* [EXERCISE]: Only one stretch of the data below is needed. Output the lines from the one with "C -3.17 3.498 1.399" up to and including the one with "C 2.795 -3.6 -0.304", exactly as they stand.

** Opening RECORDED INFORMATION block **

Relaxed structures from a DFT study of these cases:
- solid Hf(thd)3(NO3); molecular crystal, 2 formula units per primitive cell, an ordered model of a disordered crystal
- gaseous Hf(thd)3(NO3); 2 formula units per primitive cell, an ordered model of a disordered crystal

They can include metastable forms, forms that only their symmetry keeps from distorting, and reference structures, such as a clean host or a free molecule. Many lattices were held, and may come from another functional.

The crystal (HfC33H57NO9), relaxed in rev-vdW-DF2 with the lattice free:
{"group": "P-1", "cell": {"a": 9.816, "b": 10.618, "c": 18.642, "alpha": 80.26, "beta": 76.59, "gamma": 89.62}, "sites": [["C", "2i", 0.0023, 0.2779, 0.4346], ["C", "2i", 0.0081, 0.6388, 0.1008], ["C", "2i", 0.0515, 0.8476, 0.0078], ["C", "2i", 0.0622, 0.8592, 0.7758], ["C", "2i", 0.0693, 0.1175, 0.181], ["C", "2i", 0.1035, 0.64, 0.5809], ["C", "2i", 0.1078, 0.7168, 0.0325], ["C", "2i", 0.1096, 0.2439, 0.3776], ["C", "2i", 0.1239, 0.0979, 0.7475], ["C", "2i", 0.1293, 0.6394, 0.9678], ["C", "2i", 0.1335, 0.3337, 0.8762], ["C", "2i", 0.1735, 0.2151, 0.1504], ["C", "2i", 0.1757, 0.9635, 0.7405], ["C", "2i", 0.1935, 0.6398, 0.4406], ["C", "2i", 0.2121, 0.1059, 0.4778], ["C", "2i", 0.2186, 0.0379, 0.355], ["C", "2i", 0.2228, 0.6062, 0.5188], ["C", "2i", 0.2248, 0.9533, 0.6569], ["C", "2i", 0.2255, 0.1538, 0.3942], ["C", "2i", 0.226, 0.4132, 0.8172], ["C", "2i", 0.2476, 0.462, 0.5356], ["C", "2i", 0.2486, 0.7347, 0.0532], ["C", "2i", 0.2993, 0.935, 0.7781], ["C", "2i", 0.3143, 0.1933, 0.0989], ["C", "2i", 0.3144, 0.0731, 0.0636], ["C", "2i", 0.3532, 0.3125, 0.0375], ["C", "2i", 0.3547, 0.6825, 0.5212], ["C", "2i", 0.3667, 0.2281, 0.3606], ["C", "2i", 0.3842, 0.3949, 0.7994], ["C", "2i", 0.4233, 0.1796, 0.1472], ["C", "2i", 0.4258, 0.2624, 0.8331], ["C", "2i", 0.4413, 0.4169, 0.7138], ["C", "2i", 0.4469, 0.4999, 0.8317], ["H", "2i", 0.0012, 0.2395, 0.4926], ["H", "2i", 0.0269, 0.903, 0.0539], ["H", "2i", 0.0307, 0.6269, 0.9507], ["H", "2i", 0.0336, 0.1197, 0.7224], ["H", "2i", 0.0429, 0.1608, 0.0137], ["H", "2i", 0.0908, 0.0215, 0.1695], ["H", "2i", 0.0937, 0.1128, 0.8062], ["H", "2i", 0.097, 0.5907, 0.4373], ["H", "2i", 0.1134, 0.0502, 0.5038], ["H", "2i", 0.1203, 0.9808, 0.3801], ["H", "2i", 0.1312, 0.903, 0.9618], ["H", "2i", 0.1374, 0.9687, 0.6288], ["H", "2i", 0.1552, 0.4057, 0.5332], ["H", "2i", 0.1688, 0.5442, 0.9846], ["H", "2i", 0.1748, 0.2519, 0.9067], ["H", "2i", 0.1846, 0.7433, 0.4231], ["H", "2i", 0.2063, 0.69, 0.9187], ["H", "2i", 0.2079, 0.1695, 0.7181], ["H", "2i", 0.2179, 0.1846, 0.5087], ["H", "2i", 0.2237, 0.0684, 0.2952], ["H", "2i", 0.2336, 0.0738, 0.0312], ["H", "2i", 0.2347, 0.7823, 0.1024], ["H", "2i", 0.2665, 0.8586, 0.6499], ["H", "2i", 0.2687, 0.4343, 0.5914], ["H", "2i", 0.2699, 0.9458, 0.8375], ["H", "2i", 0.2738, 0.3283, 0.0039], ["H", "2i", 0.2809, 0.6087, 0.3994], ["H", "2i", 0.2961, 0.6422, 0.0663], ["H", "2i", 0.2981, 0.9855, 0.1061], ["H", "2i", 0.2988, 0.0422, 0.485], ["H", "2i", 0.3068, 0.9752, 0.3612], ["H", "2i", 0.3073, 0.0273, 0.6292], ["H", "2i", 0.321, 0.7949, 0.006], ["H", "2i", 0.3344, 0.837, 0.7748], ["H", "2i", 0.3376, 0.4378, 0.4931], ["H", "2i", 0.3397, 0.7863, 0.5095], ["H", "2i", 0.3605, 0.3985, 0.0622], ["H", "2i", 0.3739, 0.3106, 0.3886], ["H", "2i", 0.3756, 0.1859, 0.814], ["H", "2i", 0.3788, 0.2642, 0.3006], ["H", "2i", 0.3791, 0.6586, 0.5766], ["H", "2i", 0.388, 0.0024, 0.7496], ["H", "2i", 0.3981, 0.2454, 0.8947], ["H", "2i", 0.4014, 0.3416, 0.6891], ["H", "2i", 0.4026, 0.0918, 0.1896], ["H", "2i", 0.4076, 0.4882, 0.8929], ["H", "2i", 0.4103, 0.51, 0.6877], ["H", "2i", 0.4171, 0.067, 0.025], ["H", "2i", 0.4178, 0.5948, 0.8066], ["H", "2i", 0.4224, 0.2623, 0.1757], ["H", "2i", 0.4381, 0.5048, 0.1814], ["H", "2i", 0.4436, 0.5858, 0.2986], ["H", "2i", 0.4449, 0.6591, 0.4785], ["H", "2i", 0.4538, 0.1651, 0.3682], ["H", "2i", 0.4549, 0.3001, 0.9999], ["H", "2i", 0.4598, 0.7453, 0.1853], ["H", "2i", 0.4712, 0.8256, 0.8888], ["Hf", "2i", 0.0097, 0.4197, 0.2403], ["N", "2i", 0.1415, 0.6353, 0.261], ["O", "2i", 0.0083, 0.6287, 0.2681], ["O", "2i", 0.0644, 0.5434, 0.1343], ["O", "2i", 0.0991, 0.7461, 0.7631], ["O", "2i", 0.1103, 0.5902, 0.6479], ["O", "2i", 0.1188, 0.2862, 0.3079], ["O", "2i", 0.1596, 0.3288, 0.1648], ["O", "2i", 0.1857, 0.5109, 0.7772], ["O", "2i", 0.2031, 0.5287, 0.2505], ["O", "2i", 0.2059, 0.7326, 0.2636]]}

A free molecule (33 C, 57 H, 1 Hf, 1 N and 9 O atoms), relaxed in rev-vdW-DF2:
101
pbc="F F F"
H -1.902 0.681 3.612
H -2.309 -0.726 -4.428
H 4.212 -0.511 1.652
H -2.969 4.06 3.966
H -1.757 2.829 4.383
H -3.399 2.338 3.872
H -3.76 4.368 1.597
H -4.124 2.629 1.423
H -3.017 3.425 0.27
H -0.679 4.15 1.004
H -0.187 3.967 2.709
H -1.46 5.138 2.277
H 0.314 -3.41 3.64
H 0.992 -1.762 3.51
H 0.644 -2.696 2.031
H -1.755 -3.137 1.314
H -3.116 -2.559 2.314
H -2.074 -3.879 2.911
H -2.65 -1.261 4.474
H -0.965 -0.919 4.965
H -1.595 -2.581 5.025
H -1.92 3.899 -4.613
H -0.638 2.659 -4.684
H -1.052 3.422 -3.125
H -4.125 3.408 -3.44
H -4.435 1.797 -2.735
H -3.246 2.888 -1.971
H -3.58 2.368 -5.669
H -2.35 1.094 -5.821
H -3.91 0.748 -5.018
H 0.296 -4.379 -3.872
H 0.893 -3.146 -2.72
H 0.588 -2.703 -4.42
H -1.644 -4.906 -2.324
H -2.729 -3.609 -1.753
H -1.049 -3.685 -1.159
H -1.793 -2.657 -5.314
H -3.178 -2.937 -4.218
H -2.113 -4.285 -4.682
H 2.044 3.404 1.716
H 3.772 3.179 1.356
H 3.278 3.839 2.94
H 4.585 2.032 4.112
H 5.106 1.36 2.551
H 4.311 0.311 3.762
H 0.896 1.897 3.48
H 2.16 2.365 4.659
H 1.844 0.642 4.319
H 4.59 -1.201 -2.044
H 3.032 -1.964 -2.442
H 4.51 -2.966 -2.297
H 3.364 -4.457 -0.626
H 1.864 -3.482 -0.677
H 2.678 -3.791 0.881
H 5.568 -3.341 -0.047
H 4.871 -2.656 1.437
H 5.666 -1.59 0.241
O 2.121 2.614 -3.147
O -1.129 1.722 0.559
O -0.682 -0.866 0.942
O -1.339 1.211 -1.914
O -0.6 -1.303 -1.642
O 1.334 1.052 1.116
O 1.759 -0.952 -0.537
O 1.24 0.656 -2.589
O 1.115 2.311 -1.193
C -1.529 0.594 2.598
C -1.821 -0.48 -3.492
C 3.261 -0.314 1.169
C -1.556 1.73 1.768
C -1.112 -0.662 2.141
C -1.858 0.844 -3.033
C -1.219 -1.507 -2.751
C 2.478 0.763 1.618
C 2.858 -1.132 0.107
C -2.588 3.062 3.698
C -3.334 3.39 1.321
C -1.044 4.146 2.041
C 0.293 -2.48 3.05
C -2.081 -2.935 2.344
C -1.617 -1.642 4.45
C -1.467 3.053 -4.073
C -3.655 2.55 -2.933
C -3.124 1.507 -5.156
C 0.23 -3.319 -3.579
C -1.69 -3.844 -2.037
C -2.133 -3.214 -4.426
C 3.011 3.118 2.15
C 4.316 1.318 3.317
C 1.893 1.647 3.867
C 3.97 -2.098 -1.887
C 2.844 -3.589 -0.19
C 5.023 -2.475 0.361
C -2.133 3.071 2.235
C -1.143 -1.914 3.019
C -2.536 1.969 -3.819
C -1.228 -2.966 -3.215
C 2.946 1.695 2.743
C 3.694 -2.317 -0.385
N 1.526 1.896 -2.36
Hf 0.106 0.387 -0.561

A free molecule (33 C, 57 H, 1 Hf, 1 N and 9 O atoms), relaxed in rev-vdW-DF2:
101
pbc="F F F"
H -1.639 0.819 3.704
H -2.647 -0.88 -4.2
H 4.322 -0.489 1.362
H -1.225 5.222 2.247
H -0.517 4.193 0.964
H 0.039 4.032 2.653
H -2.701 4.204 4.011
H -1.486 2.97 4.409
H -3.152 2.485 3.972
H -3.969 2.753 1.54
H -2.891 3.512 0.336
H -3.568 4.487 1.675
H 0.567 -3.275 3.725
H 1.238 -1.634 3.504
H 0.8 -2.612 2.078
H -1.638 -3.075 1.526
H -2.936 -2.457 2.585
H -1.862 -3.76 3.164
H -2.337 -1.092 4.671
H -0.625 -0.739 5.047
H -1.252 -2.396 5.199
H -4.035 2.164 -5.438
H -4.285 0.554 -4.728
H -2.793 0.909 -5.647
H -2.351 3.759 -4.532
H -1.362 3.333 -3.104
H -1.046 2.549 -4.675
H -4.669 1.633 -2.44
H -3.456 2.764 -1.778
H -4.447 3.238 -3.19
H 0.035 -4.473 -3.793
H 0.726 -3.196 -2.746
H 0.23 -2.808 -4.414
H -1.714 -4.99 -2.029
H -2.762 -3.698 -1.382
H -1.027 -3.721 -0.968
H -2.231 -2.842 -5.049
H -3.486 -3.1 -3.802
H -2.455 -4.45 -4.333
H 2.181 3.454 1.461
H 3.88 3.219 0.984
H 3.5 3.916 2.583
H 4.894 2.138 3.692
H 5.296 1.422 2.116
H 4.594 0.409 3.413
H 1.165 1.981 3.34
H 2.509 2.49 4.41
H 2.181 0.756 4.143
H 4.343 -3.059 -2.521
H 4.466 -1.289 -2.321
H 2.875 -2.036 -2.606
H 3.277 -4.487 -0.745
H 1.791 -3.488 -0.737
H 2.689 -3.77 0.78
H 5.526 -3.396 -0.325
H 4.929 -2.655 1.176
H 5.671 -1.639 -0.095
O 1.845 2.525 -3.414
O -1.06 1.762 0.577
O -0.596 -0.816 1.012
O -1.484 1.147 -1.844
O -0.703 -1.351 -1.552
O 1.436 1.099 0.96
O 1.729 -0.959 -0.651
O 1.037 0.581 -2.714
O 1.019 2.282 -1.369
C -1.332 0.699 2.671
C -2.084 -0.599 -3.318
C 3.345 -0.293 0.935
C -1.408 1.809 1.81
C -0.947 -0.572 2.23
C -2.094 0.739 -2.901
C -1.411 -1.596 -2.597
C 2.607 0.81 1.396
C 2.865 -1.137 -0.074
C -0.839 4.216 2.015
C -2.34 3.197 3.751
C -3.17 3.498 1.399
C 0.512 -2.364 3.109
C -1.902 -2.836 2.566
C -1.308 -1.477 4.596
C -3.527 1.324 -4.939
C -1.837 2.935 -4.012
C -3.922 2.401 -2.704
C -0.022 -3.406 -3.523
C -1.754 -3.92 -1.768
C -2.464 -3.371 -4.113
C 3.177 3.178 1.832
C 4.566 1.404 2.94
C 2.19 1.748 3.66
C 3.842 -2.171 -2.103
C 2.795 -3.6 -0.304
C 5.02 -2.509 0.088
C -1.942 3.169 2.272
C -0.923 -1.795 3.148
C -2.854 1.83 -3.658
C -1.44 -3.07 -3.013
C 3.157 1.769 2.46
C 3.653 -2.347 -0.583
N 1.33 1.83 -2.553
Hf 0.078 0.38 -0.589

** Closing RECORDED INFORMATION block **

* [SOLUTION FOR THIS EXERCISE]:
C -3.17 3.498 1.399
C 0.512 -2.364 3.109
C -1.902 -2.836 2.566
C -1.308 -1.477 4.596
C -3.527 1.324 -4.939
C -1.837 2.935 -4.012
C -3.922 2.401 -2.704
C -0.022 -3.406 -3.523
C -1.754 -3.92 -1.768
C -2.464 -3.371 -4.113
C 3.177 3.178 1.832
C 4.566 1.404 2.94
C 2.19 1.748 3.66
C 3.842 -2.171 -2.103
C 2.795 -3.6 -0.304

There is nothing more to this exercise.